Goal of the exercise: Among the entries below, take the line with "KCl (110) on" and the line with "Co2FeAl (110) on", and output them and every line between them exactly, with nothing else.

Top of Source material

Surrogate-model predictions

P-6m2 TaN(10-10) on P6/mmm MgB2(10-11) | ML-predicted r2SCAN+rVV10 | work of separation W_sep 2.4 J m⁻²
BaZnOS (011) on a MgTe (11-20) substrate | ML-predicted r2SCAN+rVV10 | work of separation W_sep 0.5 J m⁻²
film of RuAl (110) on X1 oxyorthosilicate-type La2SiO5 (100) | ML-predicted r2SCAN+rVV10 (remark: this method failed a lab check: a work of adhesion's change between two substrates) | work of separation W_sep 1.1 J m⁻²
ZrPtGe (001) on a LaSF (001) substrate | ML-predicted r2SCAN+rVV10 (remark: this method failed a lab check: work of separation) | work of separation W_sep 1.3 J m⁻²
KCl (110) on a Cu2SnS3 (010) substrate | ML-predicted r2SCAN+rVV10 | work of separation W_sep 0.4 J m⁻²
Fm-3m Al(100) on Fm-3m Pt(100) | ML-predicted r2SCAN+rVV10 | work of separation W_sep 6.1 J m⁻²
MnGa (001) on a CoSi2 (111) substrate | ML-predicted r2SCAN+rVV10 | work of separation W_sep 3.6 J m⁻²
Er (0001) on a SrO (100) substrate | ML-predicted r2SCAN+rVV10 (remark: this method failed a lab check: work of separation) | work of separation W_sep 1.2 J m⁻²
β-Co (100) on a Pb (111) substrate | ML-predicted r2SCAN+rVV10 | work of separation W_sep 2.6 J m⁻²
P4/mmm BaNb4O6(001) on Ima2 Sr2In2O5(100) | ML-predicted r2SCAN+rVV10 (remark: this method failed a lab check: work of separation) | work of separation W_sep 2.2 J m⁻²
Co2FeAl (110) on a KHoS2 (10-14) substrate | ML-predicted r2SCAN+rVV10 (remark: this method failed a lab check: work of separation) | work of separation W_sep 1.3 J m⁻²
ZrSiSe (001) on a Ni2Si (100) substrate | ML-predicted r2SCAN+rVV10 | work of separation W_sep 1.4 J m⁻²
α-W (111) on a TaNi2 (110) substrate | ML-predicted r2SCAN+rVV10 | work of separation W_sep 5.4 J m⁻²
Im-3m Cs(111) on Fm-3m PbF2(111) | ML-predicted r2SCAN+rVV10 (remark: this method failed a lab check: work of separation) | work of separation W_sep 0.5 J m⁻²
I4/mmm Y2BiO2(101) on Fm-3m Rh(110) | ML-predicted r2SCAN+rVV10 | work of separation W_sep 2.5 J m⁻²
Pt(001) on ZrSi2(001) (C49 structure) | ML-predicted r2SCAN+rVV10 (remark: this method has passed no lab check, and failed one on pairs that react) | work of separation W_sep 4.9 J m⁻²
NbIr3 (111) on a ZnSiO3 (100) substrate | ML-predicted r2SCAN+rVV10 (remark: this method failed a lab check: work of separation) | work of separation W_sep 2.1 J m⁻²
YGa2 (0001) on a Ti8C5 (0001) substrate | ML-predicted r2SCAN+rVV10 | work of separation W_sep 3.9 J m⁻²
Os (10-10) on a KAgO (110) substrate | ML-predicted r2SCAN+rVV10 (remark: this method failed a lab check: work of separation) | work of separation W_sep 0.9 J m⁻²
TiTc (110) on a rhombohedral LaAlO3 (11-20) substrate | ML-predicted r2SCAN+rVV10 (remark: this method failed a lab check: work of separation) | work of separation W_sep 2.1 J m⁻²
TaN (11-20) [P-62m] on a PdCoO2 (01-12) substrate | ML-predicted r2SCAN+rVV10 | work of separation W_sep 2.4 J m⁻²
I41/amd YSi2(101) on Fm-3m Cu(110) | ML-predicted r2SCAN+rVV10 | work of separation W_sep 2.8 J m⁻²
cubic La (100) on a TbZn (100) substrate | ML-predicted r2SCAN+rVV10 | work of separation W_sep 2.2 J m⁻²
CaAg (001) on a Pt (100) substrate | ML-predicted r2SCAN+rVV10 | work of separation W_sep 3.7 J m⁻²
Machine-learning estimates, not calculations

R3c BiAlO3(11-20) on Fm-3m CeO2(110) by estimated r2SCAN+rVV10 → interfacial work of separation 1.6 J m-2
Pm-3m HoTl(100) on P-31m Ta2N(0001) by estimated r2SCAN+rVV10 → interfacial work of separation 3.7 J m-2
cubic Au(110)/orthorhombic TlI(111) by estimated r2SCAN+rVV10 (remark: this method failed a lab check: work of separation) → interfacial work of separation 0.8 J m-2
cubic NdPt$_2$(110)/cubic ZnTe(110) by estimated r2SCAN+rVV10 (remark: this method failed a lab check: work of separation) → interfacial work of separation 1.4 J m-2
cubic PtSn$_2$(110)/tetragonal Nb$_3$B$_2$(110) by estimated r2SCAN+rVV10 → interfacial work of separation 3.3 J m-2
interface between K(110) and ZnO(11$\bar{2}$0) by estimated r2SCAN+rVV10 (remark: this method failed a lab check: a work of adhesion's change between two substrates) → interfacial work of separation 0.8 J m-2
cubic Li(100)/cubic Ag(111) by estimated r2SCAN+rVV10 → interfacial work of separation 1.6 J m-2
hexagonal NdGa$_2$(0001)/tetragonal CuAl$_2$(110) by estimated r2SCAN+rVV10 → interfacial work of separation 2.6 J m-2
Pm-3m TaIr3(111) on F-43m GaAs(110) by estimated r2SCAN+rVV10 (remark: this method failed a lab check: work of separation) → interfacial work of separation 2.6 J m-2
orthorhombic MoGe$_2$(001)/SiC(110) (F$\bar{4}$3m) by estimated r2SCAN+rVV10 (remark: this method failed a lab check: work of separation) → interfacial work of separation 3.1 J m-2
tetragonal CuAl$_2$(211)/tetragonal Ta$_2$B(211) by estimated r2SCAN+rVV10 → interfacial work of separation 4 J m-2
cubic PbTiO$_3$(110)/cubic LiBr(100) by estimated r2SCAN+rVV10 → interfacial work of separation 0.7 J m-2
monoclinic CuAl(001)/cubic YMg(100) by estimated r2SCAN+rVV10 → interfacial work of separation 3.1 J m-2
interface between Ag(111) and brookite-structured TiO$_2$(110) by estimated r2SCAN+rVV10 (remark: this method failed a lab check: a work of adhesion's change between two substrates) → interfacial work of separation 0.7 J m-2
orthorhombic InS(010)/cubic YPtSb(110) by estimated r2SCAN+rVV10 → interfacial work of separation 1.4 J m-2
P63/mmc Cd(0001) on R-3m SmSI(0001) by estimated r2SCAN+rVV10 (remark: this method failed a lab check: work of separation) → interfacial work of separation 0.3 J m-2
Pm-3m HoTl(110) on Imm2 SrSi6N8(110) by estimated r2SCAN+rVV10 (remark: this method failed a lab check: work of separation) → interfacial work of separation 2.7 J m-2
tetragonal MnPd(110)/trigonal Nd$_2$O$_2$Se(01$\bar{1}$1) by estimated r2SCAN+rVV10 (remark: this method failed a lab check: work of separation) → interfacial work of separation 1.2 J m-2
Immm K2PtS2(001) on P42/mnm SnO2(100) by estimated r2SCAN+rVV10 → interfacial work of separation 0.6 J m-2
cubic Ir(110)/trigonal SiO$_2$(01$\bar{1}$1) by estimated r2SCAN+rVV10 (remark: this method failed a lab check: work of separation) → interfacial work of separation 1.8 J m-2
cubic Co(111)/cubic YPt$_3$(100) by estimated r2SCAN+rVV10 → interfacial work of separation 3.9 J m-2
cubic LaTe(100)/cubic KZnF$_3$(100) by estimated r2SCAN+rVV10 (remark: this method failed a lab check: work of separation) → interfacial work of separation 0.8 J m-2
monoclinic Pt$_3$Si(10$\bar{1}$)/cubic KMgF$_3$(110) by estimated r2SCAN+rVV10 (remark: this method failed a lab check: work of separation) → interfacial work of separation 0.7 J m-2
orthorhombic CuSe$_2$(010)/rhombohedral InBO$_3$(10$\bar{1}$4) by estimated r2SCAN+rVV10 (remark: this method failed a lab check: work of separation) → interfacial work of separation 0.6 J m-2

Bottom of Source material

Solution for this problem:
KCl (110) on a Cu2SnS3 (010) substrate | ML-predicted r2SCAN+rVV10 | work of separation W_sep 0.4 J m⁻²
Fm-3m Al(100) on Fm-3m Pt(100) | ML-predicted r2SCAN+rVV10 | work of separation W_sep 6.1 J m⁻²
MnGa (001) on a CoSi2 (111) substrate | ML-predicted r2SCAN+rVV10 | work of separation W_sep 3.6 J m⁻²
Er (0001) on a SrO (100) substrate | ML-predicted r2SCAN+rVV10 (remark: this method failed a lab check: work of separation) | work of separation W_sep 1.2 J m⁻²
β-Co (100) on a Pb (111) substrate | ML-predicted r2SCAN+rVV10 | work of separation W_sep 2.6 J m⁻²
P4/mmm BaNb4O6(001) on Ima2 Sr2In2O5(100) | ML-predicted r2SCAN+rVV10 (remark: this method failed a lab check: work of separation) | work of separation W_sep 2.2 J m⁻²
Co2FeAl (110) on a KHoS2 (10-14) substrate | ML-predicted r2SCAN+rVV10 (remark: this method failed a lab check: work of separation) | work of separation W_sep 1.3 J m⁻²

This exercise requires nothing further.